▶ Work to complete
Even where a line looks wrong, copy it exactly and include every entry.

▶ Working data

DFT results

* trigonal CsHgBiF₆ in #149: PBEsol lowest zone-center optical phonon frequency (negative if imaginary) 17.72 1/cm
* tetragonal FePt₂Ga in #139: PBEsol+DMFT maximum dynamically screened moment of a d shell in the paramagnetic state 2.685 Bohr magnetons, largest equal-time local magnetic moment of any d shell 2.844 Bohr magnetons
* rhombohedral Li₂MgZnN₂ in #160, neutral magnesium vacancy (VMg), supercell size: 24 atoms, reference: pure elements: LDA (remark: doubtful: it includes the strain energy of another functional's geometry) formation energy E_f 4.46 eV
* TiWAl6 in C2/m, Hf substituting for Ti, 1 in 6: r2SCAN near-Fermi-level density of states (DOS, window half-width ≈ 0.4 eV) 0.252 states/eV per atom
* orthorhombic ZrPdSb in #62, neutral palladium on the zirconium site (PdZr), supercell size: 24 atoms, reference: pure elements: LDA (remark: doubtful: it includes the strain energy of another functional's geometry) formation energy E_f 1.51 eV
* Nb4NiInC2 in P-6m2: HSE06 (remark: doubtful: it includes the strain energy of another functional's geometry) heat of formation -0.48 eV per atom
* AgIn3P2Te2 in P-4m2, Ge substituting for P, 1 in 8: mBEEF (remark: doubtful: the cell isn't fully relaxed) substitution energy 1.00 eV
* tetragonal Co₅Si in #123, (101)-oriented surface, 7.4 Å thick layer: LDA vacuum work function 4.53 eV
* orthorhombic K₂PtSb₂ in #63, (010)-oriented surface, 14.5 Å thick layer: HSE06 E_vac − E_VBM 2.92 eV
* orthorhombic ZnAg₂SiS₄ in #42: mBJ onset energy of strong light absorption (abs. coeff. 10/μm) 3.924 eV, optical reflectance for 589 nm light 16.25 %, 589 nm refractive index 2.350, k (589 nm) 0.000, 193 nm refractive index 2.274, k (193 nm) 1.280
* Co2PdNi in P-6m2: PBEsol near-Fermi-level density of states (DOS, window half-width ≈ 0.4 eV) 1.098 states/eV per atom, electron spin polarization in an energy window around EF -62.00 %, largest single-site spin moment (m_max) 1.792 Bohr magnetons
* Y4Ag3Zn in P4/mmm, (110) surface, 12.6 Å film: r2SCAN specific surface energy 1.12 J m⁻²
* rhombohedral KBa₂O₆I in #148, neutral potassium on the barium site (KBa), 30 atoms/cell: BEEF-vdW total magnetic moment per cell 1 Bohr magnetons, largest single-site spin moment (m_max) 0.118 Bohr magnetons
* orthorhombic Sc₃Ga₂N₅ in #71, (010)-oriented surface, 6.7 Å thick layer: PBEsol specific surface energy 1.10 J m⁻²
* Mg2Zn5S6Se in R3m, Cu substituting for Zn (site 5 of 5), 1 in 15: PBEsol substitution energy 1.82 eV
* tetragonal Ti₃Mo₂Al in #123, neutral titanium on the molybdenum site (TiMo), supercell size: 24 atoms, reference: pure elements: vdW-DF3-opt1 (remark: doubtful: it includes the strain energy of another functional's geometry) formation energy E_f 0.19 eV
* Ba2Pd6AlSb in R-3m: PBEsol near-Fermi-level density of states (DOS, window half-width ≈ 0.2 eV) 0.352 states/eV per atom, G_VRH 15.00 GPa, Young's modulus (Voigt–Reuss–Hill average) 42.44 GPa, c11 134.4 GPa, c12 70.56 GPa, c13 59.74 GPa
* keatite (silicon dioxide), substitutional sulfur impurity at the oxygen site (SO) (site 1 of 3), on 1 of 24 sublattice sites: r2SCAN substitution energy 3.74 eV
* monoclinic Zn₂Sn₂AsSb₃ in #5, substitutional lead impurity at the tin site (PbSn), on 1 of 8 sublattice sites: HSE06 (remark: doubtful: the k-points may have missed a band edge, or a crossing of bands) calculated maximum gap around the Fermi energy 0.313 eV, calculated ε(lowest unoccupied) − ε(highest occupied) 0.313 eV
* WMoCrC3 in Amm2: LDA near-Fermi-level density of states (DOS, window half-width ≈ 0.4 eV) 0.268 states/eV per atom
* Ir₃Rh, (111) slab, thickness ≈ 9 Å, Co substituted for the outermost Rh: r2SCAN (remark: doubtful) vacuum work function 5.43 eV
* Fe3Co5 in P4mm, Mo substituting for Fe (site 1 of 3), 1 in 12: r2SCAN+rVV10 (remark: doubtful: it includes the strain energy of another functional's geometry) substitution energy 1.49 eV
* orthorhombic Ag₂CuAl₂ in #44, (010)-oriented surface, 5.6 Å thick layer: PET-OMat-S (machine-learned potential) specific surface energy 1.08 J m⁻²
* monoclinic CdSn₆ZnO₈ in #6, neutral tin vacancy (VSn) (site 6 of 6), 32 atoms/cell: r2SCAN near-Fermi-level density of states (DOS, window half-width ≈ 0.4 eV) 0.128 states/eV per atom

▶ Answer for the task
DFT results

* trigonal CsHgBiF₆ in #149: PBEsol lowest zone-center optical phonon frequency (negative if imaginary) 17.72 1/cm
* tetragonal FePt₂Ga in #139: PBEsol+DMFT maximum dynamically screened moment of a d shell in the paramagnetic state 2.685 Bohr magnetons, largest equal-time local magnetic moment of any d shell 2.844 Bohr magnetons
* rhombohedral Li₂MgZnN₂ in #160, neutral magnesium vacancy (VMg), supercell size: 24 atoms, reference: pure elements: LDA (remark: doubtful: it includes the strain energy of another functional's geometry) formation energy E_f 4.46 eV
* TiWAl6 in C2/m, Hf substituting for Ti, 1 in 6: r2SCAN near-Fermi-level density of states (DOS, window half-width ≈ 0.4 eV) 0.252 states/eV per atom
* orthorhombic ZrPdSb in #62, neutral palladium on the zirconium site (PdZr), supercell size: 24 atoms, reference: pure elements: LDA (remark: doubtful: it includes the strain energy of another functional's geometry) formation energy E_f 1.51 eV
* Nb4NiInC2 in P-6m2: HSE06 (remark: doubtful: it includes the strain energy of another functional's geometry) heat of formation -0.48 eV per atom
* AgIn3P2Te2 in P-4m2, Ge substituting for P, 1 in 8: mBEEF (remark: doubtful: the cell isn't fully relaxed) substitution energy 1.00 eV
* tetragonal Co₅Si in #123, (101)-oriented surface, 7.4 Å thick layer: LDA vacuum work function 4.53 eV
* orthorhombic K₂PtSb₂ in #63, (010)-oriented surface, 14.5 Å thick layer: HSE06 E_vac − E_VBM 2.92 eV
* orthorhombic ZnAg₂SiS₄ in #42: mBJ onset energy of strong light absorption (abs. coeff. 10/μm) 3.924 eV, optical reflectance for 589 nm light 16.25 %, 589 nm refractive index 2.350, k (589 nm) 0.000, 193 nm refractive index 2.274, k (193 nm) 1.280
* Co2PdNi in P-6m2: PBEsol near-Fermi-level density of states (DOS, window half-width ≈ 0.4 eV) 1.098 states/eV per atom, electron spin polarization in an energy window around EF -62.00 %, largest single-site spin moment (m_max) 1.792 Bohr magnetons
* Y4Ag3Zn in P4/mmm, (110) surface, 12.6 Å film: r2SCAN specific surface energy 1.12 J m⁻²
* rhombohedral KBa₂O₆I in #148, neutral potassium on the barium site (KBa), 30 atoms/cell: BEEF-vdW total magnetic moment per cell 1 Bohr magnetons, largest single-site spin moment (m_max) 0.118 Bohr magnetons
* orthorhombic Sc₃Ga₂N₅ in #71, (010)-oriented surface, 6.7 Å thick layer: PBEsol specific surface energy 1.10 J m⁻²
* Mg2Zn5S6Se in R3m, Cu substituting for Zn (site 5 of 5), 1 in 15: PBEsol substitution energy 1.82 eV
* tetragonal Ti₃Mo₂Al in #123, neutral titanium on the molybdenum site (TiMo), supercell size: 24 atoms, reference: pure elements: vdW-DF3-opt1 (remark: doubtful: it includes the strain energy of another functional's geometry) formation energy E_f 0.19 eV
* Ba2Pd6AlSb in R-3m: PBEsol near-Fermi-level density of states (DOS, window half-width ≈ 0.2 eV) 0.352 states/eV per atom, G_VRH 15.00 GPa, Young's modulus (Voigt–Reuss–Hill average) 42.44 GPa, c11 134.4 GPa, c12 70.56 GPa, c13 59.74 GPa
* keatite (silicon dioxide), substitutional sulfur impurity at the oxygen site (SO) (site 1 of 3), on 1 of 24 sublattice sites: r2SCAN substitution energy 3.74 eV
* monoclinic Zn₂Sn₂AsSb₃ in #5, substitutional lead impurity at the tin site (PbSn), on 1 of 8 sublattice sites: HSE06 (remark: doubtful: the k-points may have missed a band edge, or a crossing of bands) calculated maximum gap around the Fermi energy 0.313 eV, calculated ε(lowest unoccupied) − ε(highest occupied) 0.313 eV
* WMoCrC3 in Amm2: LDA near-Fermi-level density of states (DOS, window half-width ≈ 0.4 eV) 0.268 states/eV per atom
* Ir₃Rh, (111) slab, thickness ≈ 9 Å, Co substituted for the outermost Rh: r2SCAN (remark: doubtful) vacuum work function 5.43 eV
* Fe3Co5 in P4mm, Mo substituting for Fe (site 1 of 3), 1 in 12: r2SCAN+rVV10 (remark: doubtful: it includes the strain energy of another functional's geometry) substitution energy 1.49 eV
* orthorhombic Ag₂CuAl₂ in #44, (010)-oriented surface, 5.6 Å thick layer: PET-OMat-S (machine-learned potential) specific surface energy 1.08 J m⁻²
* monoclinic CdSn₆ZnO₈ in #6, neutral tin vacancy (VSn) (site 6 of 6), 32 atoms/cell: r2SCAN near-Fermi-level density of states (DOS, window half-width ≈ 0.4 eV) 0.128 states/eV per atom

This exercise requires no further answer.